WHAT IS EXPECTED: Write out each line of the records that has "compound" in it.

Extracted records:
•••••

Calculated properties

Formula	Space group	Theory	Result
SrSiF6	R-3m	DFT (r2SCAN)	computed band gap Eg 8.7 eV
TlGaSb2O8	Imm2	r2SCAN+rVV10	shear modulus μ 64 GPa; Young modulus 174 GPa
TiCu2	Cmcm	DFT (r2SCAN)	theoretical density 7.38 g/cm3; ΔE vs. competing phases -9 meV per atom; atomization energy per atom 4.29 eV atom⁻¹; DOS at the Fermi level 0.30 per eV per atom
CrWCl6	P312	DFT (r2SCAN)	r²SCAN magnetocrystalline anisotropy field 18.7 T; hardness parameter κ calculated with r2SCAN 5.20; theoretical maximum energy product (r2SCAN) 24 kJ/m³; r²SCAN-calculated μ_0M_s 0.34 T
Na2CuTaSe4	Pma2	hybrid DFT (HSE06)	E_f -0.9 eV atom⁻¹
CsFeSiO4	P6_3	r2SCAN+U+rVV10	E_f -2.4 eV atom⁻¹
NaUN2	R-3m	DFT-PBE	theoretical density 7.86 g/cm3; ΔE vs. competing phases -5 meV per atom; atomization energy per atom 5.48 eV atom⁻¹; DOS at the Fermi level 0.94 per eV per atom
RbBa2CuC6	P-6m2	hybrid DFT (HSE06)	total magnetic moment per atom 0.0 μ_B/atom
{"compound": "Al₂CuMo", "space_group": "Pmmm", "method": "WC", "density of states N(E) averaged over approximately EF ± 0.2 eV [states/eV per atom]": 0.545, "mean Fermi velocity ⟨vF⟩ [10⁵ m/s]": 5.108}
Simulation summary

lithium nickel phosphide LiNi₂P₂ (I4/mmm, #139), (001)-plane biaxial strain: +4.5% by DFT (PBEsol) (remark: without LO-TO splitting) => highest zone-center phonon frequency 452 cm-1
PbCdSn2Se4 (Pmmm) by DFT (PBEsol) (remark: without LO-TO splitting) => highest zone-center phonon frequency 143 cm-1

Crystal	Space group	Method	Volume [Å³ per atom]
Au2 Ni1 Zn2	C2/m	SevenNet-l3i5 (machine-learned potential)	15.3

Crystal & Symmetry & Functional & Remark & Heat of formation [eV atom⁻¹] \\
\hline
YbPd5Al2 & I4/mmm & DFT-PBEsol & doubtful & -0.86 \\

| crystal | space group | case | method | surface energy [J/m²] |
|---|---|---|---|---|
| zinc nickel oxide ZnNi2O4 | I41/a | (121) face | r²SCAN | 1.42 |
First-principles data

When the gas-phase reaction GaMe2(OH) → GaMe(OH) + Me is calculated with ωB97M(2)//PBE0-D3(BJ) (remark: not checked against measurements), the enthalpy of bond dissociation at 298 K is 315.7 kJ mol⁻¹. We ran LAK on r2SCAN geometries on an H atom (neighbours In at 1.78 Å (which has 4 O); nearest O at 2.45 and 2.47 Å) at an O vacancy holding one H (charge 0; as H on metal; the missing O was bonded to 2 In and 2 Zn; nearest metals In at 2.0 Å, Zn at 2.0 Å, In at 2.2 Å, Zn at 2.7 Å and Ga at 3.6 Å) in amorphous In-Ga-Zn oxide (In:Ga:Zn = 5:1:6) (remark: not checked against measurements; a learned potential made the glass; this form is never the stable one in HSE06) and found that its isotropic hyperfine coupling a_iso(¹H) is 60.4 MHz, its ¹H A-tensor principal value (smallest by absolute value) is 59.1 MHz, its ¹H hyperfine interaction along the principal axis of second-strongest coupling is 59.5 MHz and its largest-magnitude eigenvalue of the ¹H hyperfine matrix is 62.5 MHz.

DFT results

InGaZnO4 (amorphous, quench rate = 270 K/ps), O atom (bonded to 1 In, 1 Ga and 1 Zn at 1.83 to 2.17 Å), quenched structure 1, no defects; r²SCAN (remark: such values missed their lab check; a learned potential made the glass); ¹⁷O NMR quadrupolar coupling parameter C_Q: 3.74 MHz; EFG tensor asymmetry: 0.43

compound	space group	system	theory	result
IrRh6Zn	P4/mmm	neutral Zn vacancy, 32-atom cell	HSE12s	density of states N(E) averaged over approximately E_F ± 0.4 eV 0.693 states/eV per atom
Pt2MnZr	No. 123	Mn_Pt^0 defect, simulation box of 32 atoms	r2SCAN+rVV10	density of states N(E) averaged over approximately E_F ± 0.4 eV 0.539 states/eV per atom; spin polarization near the Fermi level -67.54 %; total magnetization of the cell 26.62 Bohr magnetons; maximum site-projected spin moment 3.623 Bohr magnetons
CuTi10Sb5	No. 5	-	DFT (LDA)	density of states N(E) averaged over approximately E_F ± 0.4 eV 1.000 states/eV per atom
A15 Nb3Si	Pm-3n	As substituting for Si, 1 in 8	SG4	density of states N(E) averaged over approximately E_F ± 0.4 eV 1.053 states/eV per atom
Zn7Ag2	No. 162	H_i^0 defect, simulation box of 27 atoms	DFT (r2SCAN)	density of states N(E) averaged over approximately E_F ± 0.4 eV 0.258 states/eV per atom
HfSrP2	No. 160	Li_i^0 defect, simulation box of 28 atoms	r2SCAN+rVV10+SOC	density of states N(E) averaged over approximately E_F ± 0.4 eV 0.181 states/eV per atom
Ni7Fe5Mn2	No. 123	-	optB88-vdW	density of states N(E) averaged over approximately E_F ± 0.4 eV 1.015 states/eV per atom; spin polarization near the Fermi level 3.79 %; maximum site-projected spin moment 2.489 Bohr magnetons
GaNi4Sr2Ge	No. 11	-	BEEF-vdW	density of states N(E) averaged over approximately E_F ± 0.4 eV 0.493 states/eV per atom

[HSE06] RbCuMnS2 (No. 119): magnetic moment = 1.00 μB/atom
[r2SCAN] Sr2PtH6 (110) surface (No. 64), 10.3 Å thick: electron affinity = 1.76 eV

•••••

RESPONSE BELOW:
{"compound": "Al₂CuMo", "space_group": "Pmmm", "method": "WC", "density of states N(E) averaged over approximately EF ± 0.2 eV [states/eV per atom]": 0.545, "mean Fermi velocity ⟨vF⟩ [10⁵ m/s]": 5.108}
compound	space group	system	theory	result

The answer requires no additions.